> _YOUR ASSIGNMENT_:
Reproduce exactly the lines below, from the first through the one containing "5.83 W m⁻¹ K⁻¹ | - |", and nothing more.
—————
First-principles data

| formula | space group | system | functional | result | experimental value |
|---|---|---|---|---|---|
| BaMgSn₂O₆ | C2/m | temperature: 300 | HSE06 | BTE-calculated κ_latt in the direction of easiest heat flow at 300 K (DFT-HSE06) 5.83 W m⁻¹ K⁻¹; mean lattice contribution to the thermal conductivity at 300 K with all elements monoisotopic (Boltzmann equation, HSE06) 5.11 W m⁻¹ K⁻¹; τ_4ph⁻¹/τ_tot⁻¹ for heat-carrying phonons at T = 300 K (HSE06, Boltzmann equation) 8.4 %; Λ_50 at 300 K (phonon BTE, HSE06) 16.6 nm; κ_ph(300 K) along a from HSE06 Boltzmann transport calculations 5.70 W m⁻¹ K⁻¹; lattice thermal conductivity along the b axis at 300 K from the Boltzmann transport equation with HSE06 5.83 W m⁻¹ K⁻¹ | - |
| CuBe₂BS₄ | I4̄2m | temperature: 300 | HSE06 | BTE-calculated κ_latt in the direction of easiest heat flow at 300 K (DFT-HSE06) 22.23 W m⁻¹ K⁻¹; mean lattice contribution to the thermal conductivity at 300 K with all elements monoisotopic (Boltzmann equation, HSE06) 21.60 W m⁻¹ K⁻¹; τ_4ph⁻¹/τ_tot⁻¹ for heat-carrying phonons at T = 300 K (HSE06, Boltzmann equation) 6.3 %; Λ_50 at 300 K (phonon BTE, HSE06) 192.7 nm; κ_ph(300 K) along a from HSE06 Boltzmann transport calculations 20.67 W m⁻¹ K⁻¹; lattice thermal conductivity along the b axis at 300 K from the Boltzmann transport equation with HSE06 20.67 W m⁻¹ K⁻¹ | - |
| YNb₃O₆ | P6₃/mcm | - | HSE06 | BTE-calculated κ_latt in the direction of easiest heat flow at 300 K (DFT-HSE06) 37.64 W m⁻¹ K⁻¹ | - |
| Pt₃IrS₈ | P2/m | temperature: 300 | HSE06 | BTE-calculated κ_latt in the direction of easiest heat flow at 300 K (DFT-HSE06) 89.41 W m⁻¹ K⁻¹; mean lattice contribution to the thermal conductivity at 300 K with all elements monoisotopic (Boltzmann equation, HSE06) 42.73 W m⁻¹ K⁻¹; τ_4ph⁻¹/τ_tot⁻¹ for heat-carrying phonons at T = 300 K (HSE06, Boltzmann equation) 6.1 %; Λ_50 at 300 K (phonon BTE, HSE06) 171.8 nm; κ_ph(300 K) along a from HSE06 Boltzmann transport calculations 28.82 W m⁻¹ K⁻¹; lattice thermal conductivity along the b axis at 300 K from the Boltzmann transport equation with HSE06 89.41 W m⁻¹ K⁻¹ | - |
| rutile HfO2 | P42/mnm | temperature: 300, grain: 20 | HSE06 | BTE-calculated κ_latt in the direction of easiest heat flow at 300 K (DFT-HSE06) 36.38 W m⁻¹ K⁻¹; mean lattice contribution to the thermal conductivity at 300 K with all elements monoisotopic (Boltzmann equation, HSE06) 27.93 W m⁻¹ K⁻¹; τ_4ph⁻¹/τ_tot⁻¹ for heat-carrying phonons at T = 300 K (HSE06, Boltzmann equation) 5.0 %; Λ_50 at 300 K (phonon BTE, HSE06) 59.0 nm; κ_ph(300 K) along a from HSE06 Boltzmann transport calculations 23.45 W m⁻¹ K⁻¹; lattice thermal conductivity along the b axis at 300 K from the Boltzmann transport equation with HSE06 23.45 W m⁻¹ K⁻¹ | HfO2 (phase not stated): thermal conductivity 1.73 W/(m K) (ceramic, density 9.0 g/cm3) |
| GaAlF6 | R32 | - | HSE06 | BTE-calculated κ_latt in the direction of easiest heat flow at 300 K (DFT-HSE06) 7.20 W m⁻¹ K⁻¹ | - |
| BePtS₂ | P4̄m2 | temperature: 300 | HSE06 | BTE-calculated κ_latt in the direction of easiest heat flow at 300 K (DFT-HSE06) 69.64 W m⁻¹ K⁻¹; mean lattice contribution to the thermal conductivity at 300 K with all elements monoisotopic (Boltzmann equation, HSE06) 54.79 W m⁻¹ K⁻¹; τ_4ph⁻¹/τ_tot⁻¹ for heat-carrying phonons at T = 300 K (HSE06, Boltzmann equation) 5.0 %; Λ_50 at 300 K (phonon BTE, HSE06) 161.7 nm; κ_ph(300 K) along a from HSE06 Boltzmann transport calculations 69.64 W m⁻¹ K⁻¹; lattice thermal conductivity along the b axis at 300 K from the Boltzmann transport equation with HSE06 69.64 W m⁻¹ K⁻¹ | - |
| La₂(SO₄)(SeO₃)₂ | C2/c | temperature: 300 | HSE06 | BTE-calculated κ_latt in the direction of easiest heat flow at 300 K (DFT-HSE06) 0.94 W m⁻¹ K⁻¹; mean lattice contribution to the thermal conductivity at 300 K with all elements monoisotopic (Boltzmann equation, HSE06) 0.80 W m⁻¹ K⁻¹; τ_4ph⁻¹/τ_tot⁻¹ for heat-carrying phonons at T = 300 K (HSE06, Boltzmann equation) 31.2 %; Λ_50 at 300 K (phonon BTE, HSE06) 4.5 nm; κ_ph(300 K) along a from HSE06 Boltzmann transport calculations 0.73 W m⁻¹ K⁻¹; lattice thermal conductivity along the b axis at 300 K from the Boltzmann transport equation with HSE06 0.94 W m⁻¹ K⁻¹ | - |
—————
> _ANSWER FOR THIS EXERCISE_:
First-principles data

| formula | space group | system | functional | result | experimental value |
|---|---|---|---|---|---|
| BaMgSn₂O₆ | C2/m | temperature: 300 | HSE06 | BTE-calculated κ_latt in the direction of easiest heat flow at 300 K (DFT-HSE06) 5.83 W m⁻¹ K⁻¹; mean lattice contribution to the thermal conductivity at 300 K with all elements monoisotopic (Boltzmann equation, HSE06) 5.11 W m⁻¹ K⁻¹; τ_4ph⁻¹/τ_tot⁻¹ for heat-carrying phonons at T = 300 K (HSE06, Boltzmann equation) 8.4 %; Λ_50 at 300 K (phonon BTE, HSE06) 16.6 nm; κ_ph(300 K) along a from HSE06 Boltzmann transport calculations 5.70 W m⁻¹ K⁻¹; lattice thermal conductivity along the b axis at 300 K from the Boltzmann transport equation with HSE06 5.83 W m⁻¹ K⁻¹ | - |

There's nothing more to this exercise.